Working from the top of the records below, reproduce each line exactly, ending once you have written the line containing "Te 11.813 5.835 11.358".

============================================================

Relaxed surfaces of HfGeTe4 (Cmc21)

Miller indices refer to the conventional cell with roughly a = 4.0 Å, b = 16.1 Å, c = 11.0 Å. A slab's termination, or an adsorbate's site, needn't be the most stable one. Unless it was free, the lattice is the bulk crystal's, which may come from another functional.

A (010) slab (4 Ge, 4 Hf and 16 Te atoms), relaxed in r2SCAN+D4:
24
Lattice="4.0026 0 0 0 11.0493 0 0 0 30.6213" pbc="T T F"
Te 0 2.326 7.526
Te 0 4.752 8.781
Te 2.001 10.718 9.12
Hf 2.001 2.701 9.662
Te 2.001 7.375 10.791
Ge 0 10.318 10.866
Ge 2.001 4.796 11.567
Te 0 1.848 11.657
Hf 0 8.217 12.787
Te 0 5.199 13.308
Te 2.001 10.273 13.627
Te 2.001 7.876 14.943
Te 2.001 2.351 15.678
Te 2.001 4.749 16.994
Te 0 10.723 17.314
Hf 0 2.692 17.834
Te 0 7.373 18.965
Ge 2.001 10.321 19.054
Te 2.001 1.851 19.83
Ge 0 4.793 19.756
Hf 2.001 8.226 20.959
Te 2.001 5.193 21.502
Te 0 10.277 21.84
Te 0 7.851 23.095

A (132) slab (8 Ge, 8 Hf and 32 Te atoms), relaxed in r2SCAN+D4 with the first 18 atoms held:
48
Lattice="10.1374 0 0 4.7412 12.7942 0 0 0 25.4265" pbc="T T F"
Hf 12.322 8.676 10.572
Te 3.314 2.528 10.821
Ge 8.406 5.814 11.321
Te 11.813 5.835 11.358
Te 9.528 9.187 11.369
Te 5.82 5.158 11.613
Te 12.739 11.122 12.356
Hf 3.867 0.776 13.145
Te 6.746 11.232 13.071
Ge 10.154 11.189 13.071
Te 6.661 1.722 13.199
Te 12.875 7.512 13.24
Hf 9.951 7.05 13.358
Te 0.943 0.902 13.606
Ge 6.035 4.188 14.106
Te 9.443 4.21 14.143
Te 7.157 7.562 14.155
Te 3.449 3.532 14.399
Te 5.896 11.02 6.201
Te 9.378 1.927 6.251
Te 11.289 5.223 7.188
Ge 1.357 0.701 7.346
Te 6.074 3.499 7.88
Hf 8.817 3.964 8.007
Hf 4.433 10.527 8.384
Te 4.046 7.581 8.523
Te 11.804 10.815 8.467
Te 8.195 6.783 8.797
Ge 10.831 7.173 8.757
Te 5.133 12.767 9.841
Te 4.404 0.098 10.228
Ge 12.54 12.773 10.205
Hf 6.191 2.451 10.439
Te 5.209 8.971 10.601
Te 9.14 3.256 10.66
Te 10.333 9.465 15.173
Hf 6.201 11.954 15.841
Ge 7.716 9.516 15.891
Te 4.23 0.049 16.012
Hf 7.514 5.477 16.105
Te 10.384 5.841 16.119
Te 4.275 10.009 16.567
Te 13.507 12.688 16.611
Ge 4.059 2.622 16.936
Te 6.79 3 17.129
Te 5.165 6.709 17.262
Te 0.84 1.054 17.795
Te 7.555 7.745 18.037

A (021) slab (4 Ge, 4 Hf and 16 Te atoms), relaxed in r2SCAN+D4 with the first 11 atoms held:
24
Lattice="4.0026 0 0 2.0013 13.7407 0 0 0 26.4867" pbc="T T F"
Te 2.001 2.091 10.575
Te 4.003 5.785 10.772
Te 2.001 12.709 10.844
Te 2.001 9.023 11.505
Ge 2.001 6.482 12.418
Te 2.001 0.784 14.068
Te 4.003 4.072 14.102
Te 4.003 11.814 14.434
Te 4.003 8.091 14.658
Hf 2.001 5.938 15.206
Hf 2.001 13.37 15.967
Te 2.001 9.648 7.477
Te 4.003 13.001 7.466
Te 2.001 6.942 7.87
Te 2.001 3.047 7.975
Hf 4.003 0.984 8.738
Hf 4.003 8.507 9.394
Ge 4.003 11.348 9.653
Ge 4.003 2.468 16.283
Te 4.003 6.93 17.125
Te 2.001 10.652 17.343
Te 2.001 3.845 17.435
Te 2.001 0.171 18.03
Ge 4.003 11.367 19.037

A (001) slab (2 Ge, 2 Hf and 8 Te atoms), relaxed in r2SCAN+D4 with the first 3 atoms held:
12
Lattice="4.0026 0 0 2.0013 8.1682 0 0 0 26.0118" pbc="T T F"
Te 4.003 6.171 12.569
Te 4.003 1.675 13.025
Ge 2.001 4.433 12.987
Te 2.001 6.301 7.562
Hf 4.003 5.699 9.686
Te 2.001 7.875 9.823
Te 2.001 3.669 10.312
Hf 2.001 2.519 15.138
Te 4.003 0.365 15.423
Te 4.003 4.512 15.902
Te 2.001 1.94 18.116
Ge 4.003 3.735 18.54

A (011) slab (6 Ge, 6 Hf and 24 Te atoms), relaxed in r2SCAN+D4 with the first 21 atoms held:
36
Lattice="4.0026 0 0 0 19.7223 0 0 0 31.7286" pbc="T T F"
Te 2.001 18.475 12.076
Te 2.001 14.501 12.89
Hf 0 16.627 13.309
Te 2.001 5.348 13.369
Te 0 2.05 13.756
Te 0 11.389 13.953
Te 2.001 18.223 14.8
Ge 2.001 3.255 15.076
Te 0 8.955 15.201
Ge 2.001 13.695 15.467
Hf 2.001 10.933 16.128
Te 0 15.369 16.094
Te 0 5.519 16.652
Te 0 1.544 17.466
Hf 2.001 3.671 17.886
Te 0 12.114 17.945
Te 2.001 8.816 18.332
Te 2.001 18.155 18.529
Te 0 5.267 19.376
Ge 0 10.021 19.652
Te 2.001 15.721 19.777
Te 0 11.625 7.649
Te 0 7.917 8.376
Hf 2.001 9.945 9.064
Te 2.001 4.681 9.378
Te 0 11.628 10.425
Te 2.001 2.224 10.59
Ge 0 6.97 10.934
Hf 0 4.184 11.551
Te 2.001 8.618 11.69
Ge 0 0.733 20.067
Te 2.001 2.427 20.684
Hf 0 17.663 20.75
Te 2.001 18.852 22.511
Te 0 15.469 22.862
Ge 2.001 16.71 24.224

A (043) slab (8 Ge, 8 Hf and 32 Te atoms), relaxed in r2SCAN+D4 with the first 25 atoms held:
48
Lattice="4.0026 0 0 2.0013 32.9974 0 0 0 29.5361" pbc="T T F"
Te 2.001 20.038 12.009
Te 2.001 3.254 12.43
Te 2.001 32.932 12.356
Ge 4.003 24.695 12.93
Te 4.003 29.272 12.898
Te 2.001 16.434 12.97
Te 2.001 12.385 13.225
Hf 4.003 21.868 13.201
Ge 2.001 0.945 13.831
Te 4.003 9.156 13.846
Te 2.001 26.266 13.784
Hf 4.003 14.432 13.935
Te 4.003 6.572 14.744
Te 4.003 19.466 15.091
Te 2.001 22.785 15.165
Te 2.001 15.807 15.633
Te 4.003 2.968 15.705
Ge 2.001 11.229 15.666
Hf 2.001 8.402 15.936
Te 2.001 31.916 15.96
Te 4.003 12.8 16.519
Ge 2.001 20.477 16.566
Te 4.003 28.687 16.582
Hf 2.001 0.967 16.67
Te 4.003 26.104 17.48
Te 4.003 10.246 7.617
Te 4.003 6.471 7.827
Te 2.001 3.114 8.384
Hf 2.001 8.383 8.786
Te 2.001 0.517 9.265
Ge 4.003 5.182 10.233
Te 4.003 29.719 10.172
Te 4.003 9.871 10.361
Te 4.003 25.896 10.423
Hf 4.003 2.339 10.47
Te 2.001 22.621 11.09
Te 2.001 6.715 11.207
Hf 2.001 27.821 11.316
Te 2.001 6.031 17.837
Te 4.003 9.367 17.842
Te 4.003 2.316 18.357
Ge 2.001 30.748 18.421
Hf 2.001 27.89 18.712
Te 4.003 32.339 19.271
Ge 4.003 7.075 19.353
Te 2.001 25.426 20.502
Te 4.003 28.824 20.622
Ge 4.003 26.467 22.023

A (041) slab (6 Ge, 6 Hf and 24 Te atoms), relaxed in r2SCAN+D4 with the first 15 atoms held:
36
Lattice="4.0026 0 0 2.0013 23.5598 0 0 0 27.737" pbc="T T F"
Te 2.001 7.866 11.735
Ge 2.001 13.797 11.739
Te 2.001 20.217 11.964
Te 4.003 23.29 12.575
Te 4.003 11.014 12.684
Hf 4.003 6.228 13.237
Te 4.003 3.223 13.795
Ge 4.003 8.857 14.309
Hf 2.001 12.498 14.264
Te 4.003 14.718 14.339
Te 4.003 18.356 15.162
Te 2.001 6.129 15.402
Ge 2.001 3.433 15.57
Te 4.003 21.062 15.566
Te 2.001 9.853 15.795
Te 2.001 15.495 7.52
Te 2.001 18.207 7.838
Te 4.003 21.439 8.794
Hf 4.003 16.595 9.387
Te 4.003 13.581 9.954
Te 2.001 1.372 10.346
Ge 4.003 19.251 10.433
Hf 2.001 22.744 10.502
Te 2.001 5.161 11.329
Te 2.001 16.506 11.545
Te 4.003 12.911 16.382
Te 4.003 0.665 16.51
Hf 2.001 19.389 17.096
Te 2.001 16.402 17.645
Hf 2.001 2.144 18.084
Ge 2.001 22.058 18.143
Te 4.003 4.376 18.198
Te 4.003 19.352 19.219
Ge 4.003 16.627 19.471
Te 4.003 23.058 19.632
Te 4.003 2.537 20.216

A (061) slab (8 Ge, 8 Hf and 32 Te atoms), relaxed in r2SCAN+D4 with the first 24 atoms held:
48
Lattice="4.0026 0 0 2.0013 34.1394 0 0 0 28.8457" pbc="T T F"
Te 4.003 20.715 12.145
Hf 4.003 15.897 12.157
Te 4.003 12.849 12.374
Te 2.001 29.94 12.462
Te 2.001 4.322 12.787
Te 4.003 32.926 13.415
Te 2.001 6.965 13.493
Ge 4.003 18.39 13.518
Hf 2.001 22.012 13.882
Ge 2.001 12.859 14.162
Te 4.003 24.21 14.206
Te 2.001 15.556 14.298
Hf 4.003 5.169 14.801
Te 4.003 9.987 14.789
Te 4.003 2.121 15.018
Te 2.001 19.212 15.106
Te 4.003 27.733 15.431
Te 4.003 22.198 16.058
Te 4.003 30.376 16.137
Ge 4.003 7.661 16.162
Hf 2.001 11.284 16.526
Ge 2.001 2.13 16.806
Te 4.003 13.482 16.849
Te 2.001 4.827 16.941
Te 2.001 25.749 7.511
Te 2.001 28.407 8.136
Te 4.003 31.508 9.449
Hf 4.003 26.631 9.492
Te 4.003 23.569 9.71
Te 2.001 15.02 10.173
Te 2.001 17.677 10.81
Ge 4.003 29.151 10.833
Hf 2.001 32.614 11.293
Te 2.001 0.666 11.381
Ge 2.001 23.583 11.506
Te 2.001 26.294 11.625
Te 2.001 33.41 17.429
Hf 2.001 28.543 17.468
Te 2.001 25.513 17.676
Te 2.001 8.475 17.765
Te 4.003 11.454 18.684
Ge 2.001 31.077 18.808
Hf 2.001 0.565 19.158
Te 4.003 2.769 19.521
Ge 4.003 25.529 19.516
Te 4.003 28.264 19.573
Te 4.003 31.9 20.401
Te 4.003 0.715 21.321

============================================================

### Task solution
Relaxed surfaces of HfGeTe4 (Cmc21)

Miller indices refer to the conventional cell with roughly a = 4.0 Å, b = 16.1 Å, c = 11.0 Å. A slab's termination, or an adsorbate's site, needn't be the most stable one. Unless it was free, the lattice is the bulk crystal's, which may come from another functional.

A (010) slab (4 Ge, 4 Hf and 16 Te atoms), relaxed in r2SCAN+D4:
24
Lattice="4.0026 0 0 0 11.0493 0 0 0 30.6213" pbc="T T F"
Te 0 2.326 7.526
Te 0 4.752 8.781
Te 2.001 10.718 9.12
Hf 2.001 2.701 9.662
Te 2.001 7.375 10.791
Ge 0 10.318 10.866
Ge 2.001 4.796 11.567
Te 0 1.848 11.657
Hf 0 8.217 12.787
Te 0 5.199 13.308
Te 2.001 10.273 13.627
Te 2.001 7.876 14.943
Te 2.001 2.351 15.678
Te 2.001 4.749 16.994
Te 0 10.723 17.314
Hf 0 2.692 17.834
Te 0 7.373 18.965
Ge 2.001 10.321 19.054
Te 2.001 1.851 19.83
Ge 0 4.793 19.756
Hf 2.001 8.226 20.959
Te 2.001 5.193 21.502
Te 0 10.277 21.84
Te 0 7.851 23.095

A (132) slab (8 Ge, 8 Hf and 32 Te atoms), relaxed in r2SCAN+D4 with the first 18 atoms held:
48
Lattice="10.1374 0 0 4.7412 12.7942 0 0 0 25.4265" pbc="T T F"
Hf 12.322 8.676 10.572
Te 3.314 2.528 10.821
Ge 8.406 5.814 11.321
Te 11.813 5.835 11.358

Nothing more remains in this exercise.